• _WHAT TO WORK ON_:
Line by line, copy the records below exactly.

• _THE INPUT_:

────────────────────

Calculated properties

PET-OMat-S (machine-learned potential) predicts that Nb3Co8Pt (space group P3m1) has a C44 of 78.17 GPa, a Hill-averaged Poisson ratio of 0.292, a longitudinal acoustic velocity (polycrystalline average) of 5.409 km s⁻¹, a transverse sound velocity v$_t$ of the polycrystalline aggregate of 2.933 km s⁻¹ and a Debye temperature from elastic constants of 418.5 K.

Computed values

compound & symmetry & system & theory & remark & result \\
\hline
NbTiPb2O6 & P4/mmm, No. 123 & (001) plane strained biaxially by +2% & HISS & without LO-TO splitting & top zone-centre optical mode 650 cm^-1 \\
BaAg2S2 & I4/mmm & - & r²SCAN & - & formation energy -1.03 eV atom⁻¹ \\
HgGe2Sn2Te5 & Imm2, No. 44 & - & LDA & - & formation energy -0.13 eV atom⁻¹ \\
CaMnSn & P4/nmm & on the lattice of CaRhSn & r²SCAN & without LO-TO splitting & top zone-centre optical mode 221 cm^-1 \\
When a substrate-free HfO2 film with a thickness of 8 cation layers, cut parallel to the (011) plane of the polar Pca21 crystal (polar axis c, with 1 × (O replaced by NH) on each face per 37 Å² cell) is calculated with HSE06 on r2SCAN+rVV10 geometries (remark: this method missed its lab check; it may have no barrier to the lower form; sensitive to the arrangement of H; only metastable; the k-mesh can miss a band edge), the depth of the bulk valence band maximum below the vacuum level of the positive polar face is 6.19 eV and the IE from the bulk valence band edge (P⁻ face) is 7.56 eV. When a substrate-free ZrO2 film with a thickness of 5 cation layers, cut parallel to the (111) plane of the polar Pca21 crystal (polar axis c, with 1 NH3 taken up on each face per 46 Å² cell) is calculated with one-shot HSE06 on r2SCAN+rVV10 orbitals and geometries (remark: not checked against measurements; sensitive to the arrangement of H; the k-mesh can miss a band edge), the ionisation potential at the positive polar surface is 5.15 eV, the IE of the P⁻ face is 6.57 eV, the EA (positive polar face) is 0.99 eV, the electron affinity (negative polarization face) is 2.40 eV and the calculated band gap (counting any surface states) is 4.16 eV. We ran one-shot HSE06 on r2SCAN+rVV10 orbitals and geometries on an M-phase (P21/c) Hf0.5Zr0.5O2 (011) film with 8 layers of metal ions and vacuum on both sides (Hf and Zr in alternate planes, with 4 H2O taken up on each face per 38 Å² cell) (remark: not checked against measurements; some molecules are loosely bound and turn easily; sensitive to the arrangement of H; the k-mesh can miss a band edge) and found that its IP (surface with the higher vacuum level) is 6.07 eV, its ionization energy of the surface with the lower vacuum level is 6.02 eV, its electron affinity (EA) at the higher-vacuum-level face is 0.62 eV, its χ (surface with lower E_vac) is 0.56 eV and its calculated band gap (counting any surface states) is 5.45 eV. When a free-standing (-201) film of 6 cation layers cut from β (C2/m) Ga2O3 (indexed on a 12.2 × 3.0 × 5.8 Å cell, 2×1 cell, with 1 × (O replaced by 2 F) on each face per 45 Å² cell) is calculated with one-shot HSE06 on r2SCAN+rVV10 orbitals and geometries (remark: not checked against measurements; the k-mesh can miss a band edge), the mean ionization potential (IP) of the top and bottom surfaces is 10.17 eV, the electron affinity χ (two-surface average) is 5.99 eV and the calculated band gap (counting any surface states) is 4.17 eV. We ran one-shot HSE06 on r2SCAN+rVV10 orbitals and geometries on a freestanding TiO2 thin film with (110) surfaces and 3 cation layers derived from the orthorhombic α-PbO2-type structure (Pbcn) (indexed on a 4.5 × 5.5 × 4.9 Å cell, bare) (remark: this method missed its lab check; the k-mesh can miss a band edge) and found that its ionisation potential from the bulk valence band maximum averaged over the two faces is 8.17 eV. We ran r2SCAN+rVV10 on a free-standing (0001) film of 10 cation layers cut from layered hexagonal (P63/mmc) ZnO (indexed on a 3.4 × 3.4 × 4.4 Å cell, bare) (remark: not checked against measurements; the k-mesh can miss a band edge) and found that its mean ionization potential (IP) of the top and bottom surfaces is 5.76 eV, its electron affinity χ (two-surface average) is 4.20 eV and its calculated band gap (counting any surface states) is 1.57 eV. We ran one-shot HSE06 on r2SCAN+rVV10 orbitals and geometries on free-standing SnO2 in the rutile structure (P42/mnm, (100) slab, thickness = 8 cation layers) (bare) (remark: not checked against measurements; the k-mesh can miss a band edge) and found that its mean ionization potential (IP) of the top and bottom surfaces is 9.23 eV.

────────────────────

• _COMPLETED EXERCISE_:
Calculated properties

PET-OMat-S (machine-learned potential) predicts that Nb3Co8Pt (space group P3m1) has a C44 of 78.17 GPa, a Hill-averaged Poisson ratio of 0.292, a longitudinal acoustic velocity (polycrystalline average) of 5.409 km s⁻¹, a transverse sound velocity v$_t$ of the polycrystalline aggregate of 2.933 km s⁻¹ and a Debye temperature from elastic constants of 418.5 K.

Computed values

compound & symmetry & system & theory & remark & result \\
\hline
NbTiPb2O6 & P4/mmm, No. 123 & (001) plane strained biaxially by +2% & HISS & without LO-TO splitting & top zone-centre optical mode 650 cm^-1 \\
BaAg2S2 & I4/mmm & - & r²SCAN & - & formation energy -1.03 eV atom⁻¹ \\
HgGe2Sn2Te5 & Imm2, No. 44 & - & LDA & - & formation energy -0.13 eV atom⁻¹ \\
CaMnSn & P4/nmm & on the lattice of CaRhSn & r²SCAN & without LO-TO splitting & top zone-centre optical mode 221 cm^-1 \\
When a substrate-free HfO2 film with a thickness of 8 cation layers, cut parallel to the (011) plane of the polar Pca21 crystal (polar axis c, with 1 × (O replaced by NH) on each face per 37 Å² cell) is calculated with HSE06 on r2SCAN+rVV10 geometries (remark: this method missed its lab check; it may have no barrier to the lower form; sensitive to the arrangement of H; only metastable; the k-mesh can miss a band edge), the depth of the bulk valence band maximum below the vacuum level of the positive polar face is 6.19 eV and the IE from the bulk valence band edge (P⁻ face) is 7.56 eV. When a substrate-free ZrO2 film with a thickness of 5 cation layers, cut parallel to the (111) plane of the polar Pca21 crystal (polar axis c, with 1 NH3 taken up on each face per 46 Å² cell) is calculated with one-shot HSE06 on r2SCAN+rVV10 orbitals and geometries (remark: not checked against measurements; sensitive to the arrangement of H; the k-mesh can miss a band edge), the ionisation potential at the positive polar surface is 5.15 eV, the IE of the P⁻ face is 6.57 eV, the EA (positive polar face) is 0.99 eV, the electron affinity (negative polarization face) is 2.40 eV and the calculated band gap (counting any surface states) is 4.16 eV. We ran one-shot HSE06 on r2SCAN+rVV10 orbitals and geometries on an M-phase (P21/c) Hf0.5Zr0.5O2 (011) film with 8 layers of metal ions and vacuum on both sides (Hf and Zr in alternate planes, with 4 H2O taken up on each face per 38 Å² cell) (remark: not checked against measurements; some molecules are loosely bound and turn easily; sensitive to the arrangement of H; the k-mesh can miss a band edge) and found that its IP (surface with the higher vacuum level) is 6.07 eV, its ionization energy of the surface with the lower vacuum level is 6.02 eV, its electron affinity (EA) at the higher-vacuum-level face is 0.62 eV, its χ (surface with lower E_vac) is 0.56 eV and its calculated band gap (counting any surface states) is 5.45 eV. When a free-standing (-201) film of 6 cation layers cut from β (C2/m) Ga2O3 (indexed on a 12.2 × 3.0 × 5.8 Å cell, 2×1 cell, with 1 × (O replaced by 2 F) on each face per 45 Å² cell) is calculated with one-shot HSE06 on r2SCAN+rVV10 orbitals and geometries (remark: not checked against measurements; the k-mesh can miss a band edge), the mean ionization potential (IP) of the top and bottom surfaces is 10.17 eV, the electron affinity χ (two-surface average) is 5.99 eV and the calculated band gap (counting any surface states) is 4.17 eV. We ran one-shot HSE06 on r2SCAN+rVV10 orbitals and geometries on a freestanding TiO2 thin film with (110) surfaces and 3 cation layers derived from the orthorhombic α-PbO2-type structure (Pbcn) (indexed on a 4.5 × 5.5 × 4.9 Å cell, bare) (remark: this method missed its lab check; the k-mesh can miss a band edge) and found that its ionisation potential from the bulk valence band maximum averaged over the two faces is 8.17 eV. We ran r2SCAN+rVV10 on a free-standing (0001) film of 10 cation layers cut from layered hexagonal (P63/mmc) ZnO (indexed on a 3.4 × 3.4 × 4.4 Å cell, bare) (remark: not checked against measurements; the k-mesh can miss a band edge) and found that its mean ionization potential (IP) of the top and bottom surfaces is 5.76 eV, its electron affinity χ (two-surface average) is 4.20 eV and its calculated band gap (counting any surface states) is 1.57 eV. We ran one-shot HSE06 on r2SCAN+rVV10 orbitals and geometries on free-standing SnO2 in the rutile structure (P42/mnm, (100) slab, thickness = 8 cation layers) (bare) (remark: not checked against measurements; the k-mesh can miss a band edge) and found that its mean ionization potential (IP) of the top and bottom surfaces is 9.23 eV.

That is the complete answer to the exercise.